**Task to carry out**
Repeat the entries below exactly and in full.

**Data to use**
◆ ◆ ◆ ◆ ◆ ◆ ◆

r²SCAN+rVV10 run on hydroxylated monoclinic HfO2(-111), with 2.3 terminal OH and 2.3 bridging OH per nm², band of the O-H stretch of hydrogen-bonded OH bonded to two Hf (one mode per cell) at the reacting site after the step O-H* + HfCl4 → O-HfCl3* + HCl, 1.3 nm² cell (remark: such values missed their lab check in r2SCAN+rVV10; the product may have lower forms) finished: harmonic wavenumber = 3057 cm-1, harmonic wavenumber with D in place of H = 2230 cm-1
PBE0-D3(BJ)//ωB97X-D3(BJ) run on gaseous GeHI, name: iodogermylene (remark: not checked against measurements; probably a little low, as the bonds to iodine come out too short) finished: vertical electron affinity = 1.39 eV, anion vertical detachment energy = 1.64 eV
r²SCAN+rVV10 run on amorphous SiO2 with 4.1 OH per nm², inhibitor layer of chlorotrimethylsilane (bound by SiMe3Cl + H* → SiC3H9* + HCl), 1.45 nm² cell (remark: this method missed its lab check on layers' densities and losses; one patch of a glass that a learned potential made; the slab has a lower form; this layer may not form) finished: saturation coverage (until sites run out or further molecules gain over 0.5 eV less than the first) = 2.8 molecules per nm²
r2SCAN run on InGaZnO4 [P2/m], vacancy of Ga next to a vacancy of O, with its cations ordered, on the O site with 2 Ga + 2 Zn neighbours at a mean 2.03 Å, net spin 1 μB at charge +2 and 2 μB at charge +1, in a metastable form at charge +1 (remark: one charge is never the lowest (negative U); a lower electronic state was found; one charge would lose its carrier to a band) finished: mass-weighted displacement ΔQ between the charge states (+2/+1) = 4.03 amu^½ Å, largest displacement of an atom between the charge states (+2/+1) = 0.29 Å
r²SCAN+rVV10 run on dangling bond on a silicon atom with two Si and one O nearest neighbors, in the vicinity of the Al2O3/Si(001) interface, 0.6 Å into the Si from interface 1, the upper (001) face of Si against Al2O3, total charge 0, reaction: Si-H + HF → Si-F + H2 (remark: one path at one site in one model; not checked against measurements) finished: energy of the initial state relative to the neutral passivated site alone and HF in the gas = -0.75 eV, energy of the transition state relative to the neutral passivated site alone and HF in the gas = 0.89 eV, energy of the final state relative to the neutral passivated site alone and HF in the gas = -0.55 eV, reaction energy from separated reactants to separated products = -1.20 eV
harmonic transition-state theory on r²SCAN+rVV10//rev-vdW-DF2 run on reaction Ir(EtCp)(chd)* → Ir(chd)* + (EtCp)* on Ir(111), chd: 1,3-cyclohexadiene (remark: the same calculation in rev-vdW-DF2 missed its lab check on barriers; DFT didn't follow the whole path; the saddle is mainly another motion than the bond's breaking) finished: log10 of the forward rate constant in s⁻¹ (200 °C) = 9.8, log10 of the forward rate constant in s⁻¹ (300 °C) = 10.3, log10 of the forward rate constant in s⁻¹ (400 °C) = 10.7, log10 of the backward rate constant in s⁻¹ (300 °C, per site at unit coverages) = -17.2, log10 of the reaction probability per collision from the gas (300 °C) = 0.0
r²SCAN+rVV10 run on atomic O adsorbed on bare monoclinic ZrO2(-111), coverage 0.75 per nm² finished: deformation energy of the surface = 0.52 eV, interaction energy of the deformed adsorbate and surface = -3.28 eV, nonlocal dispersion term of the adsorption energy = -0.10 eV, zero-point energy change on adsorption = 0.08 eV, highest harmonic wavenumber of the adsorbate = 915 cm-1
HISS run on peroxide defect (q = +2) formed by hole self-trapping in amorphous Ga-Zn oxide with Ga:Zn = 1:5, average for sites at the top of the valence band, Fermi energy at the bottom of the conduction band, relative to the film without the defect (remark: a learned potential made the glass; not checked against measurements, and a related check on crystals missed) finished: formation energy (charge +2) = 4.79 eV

◆ ◆ ◆ ◆ ◆ ◆ ◆

**Solution to the exercise**
r²SCAN+rVV10 run on hydroxylated monoclinic HfO2(-111), with 2.3 terminal OH and 2.3 bridging OH per nm², band of the O-H stretch of hydrogen-bonded OH bonded to two Hf (one mode per cell) at the reacting site after the step O-H* + HfCl4 → O-HfCl3* + HCl, 1.3 nm² cell (remark: such values missed their lab check in r2SCAN+rVV10; the product may have lower forms) finished: harmonic wavenumber = 3057 cm-1, harmonic wavenumber with D in place of H = 2230 cm-1
PBE0-D3(BJ)//ωB97X-D3(BJ) run on gaseous GeHI, name: iodogermylene (remark: not checked against measurements; probably a little low, as the bonds to iodine come out too short) finished: vertical electron affinity = 1.39 eV, anion vertical detachment energy = 1.64 eV
r²SCAN+rVV10 run on amorphous SiO2 with 4.1 OH per nm², inhibitor layer of chlorotrimethylsilane (bound by SiMe3Cl + H* → SiC3H9* + HCl), 1.45 nm² cell (remark: this method missed its lab check on layers' densities and losses; one patch of a glass that a learned potential made; the slab has a lower form; this layer may not form) finished: saturation coverage (until sites run out or further molecules gain over 0.5 eV less than the first) = 2.8 molecules per nm²
r2SCAN run on InGaZnO4 [P2/m], vacancy of Ga next to a vacancy of O, with its cations ordered, on the O site with 2 Ga + 2 Zn neighbours at a mean 2.03 Å, net spin 1 μB at charge +2 and 2 μB at charge +1, in a metastable form at charge +1 (remark: one charge is never the lowest (negative U); a lower electronic state was found; one charge would lose its carrier to a band) finished: mass-weighted displacement ΔQ between the charge states (+2/+1) = 4.03 amu^½ Å, largest displacement of an atom between the charge states (+2/+1) = 0.29 Å
r²SCAN+rVV10 run on dangling bond on a silicon atom with two Si and one O nearest neighbors, in the vicinity of the Al2O3/Si(001) interface, 0.6 Å into the Si from interface 1, the upper (001) face of Si against Al2O3, total charge 0, reaction: Si-H + HF → Si-F + H2 (remark: one path at one site in one model; not checked against measurements) finished: energy of the initial state relative to the neutral passivated site alone and HF in the gas = -0.75 eV, energy of the transition state relative to the neutral passivated site alone and HF in the gas = 0.89 eV, energy of the final state relative to the neutral passivated site alone and HF in the gas = -0.55 eV, reaction energy from separated reactants to separated products = -1.20 eV
harmonic transition-state theory on r²SCAN+rVV10//rev-vdW-DF2 run on reaction Ir(EtCp)(chd)* → Ir(chd)* + (EtCp)* on Ir(111), chd: 1,3-cyclohexadiene (remark: the same calculation in rev-vdW-DF2 missed its lab check on barriers; DFT didn't follow the whole path; the saddle is mainly another motion than the bond's breaking) finished: log10 of the forward rate constant in s⁻¹ (200 °C) = 9.8, log10 of the forward rate constant in s⁻¹ (300 °C) = 10.3, log10 of the forward rate constant in s⁻¹ (400 °C) = 10.7, log10 of the backward rate constant in s⁻¹ (300 °C, per site at unit coverages) = -17.2, log10 of the reaction probability per collision from the gas (300 °C) = 0.0
r²SCAN+rVV10 run on atomic O adsorbed on bare monoclinic ZrO2(-111), coverage 0.75 per nm² finished: deformation energy of the surface = 0.52 eV, interaction energy of the deformed adsorbate and surface = -3.28 eV, nonlocal dispersion term of the adsorption energy = -0.10 eV, zero-point energy change on adsorption = 0.08 eV, highest harmonic wavenumber of the adsorbate = 915 cm-1
HISS run on peroxide defect (q = +2) formed by hole self-trapping in amorphous Ga-Zn oxide with Ga:Zn = 1:5, average for sites at the top of the valence band, Fermi energy at the bottom of the conduction band, relative to the film without the defect (remark: a learned potential made the glass; not checked against measurements, and a related check on crystals missed) finished: formation energy (charge +2) = 4.79 eV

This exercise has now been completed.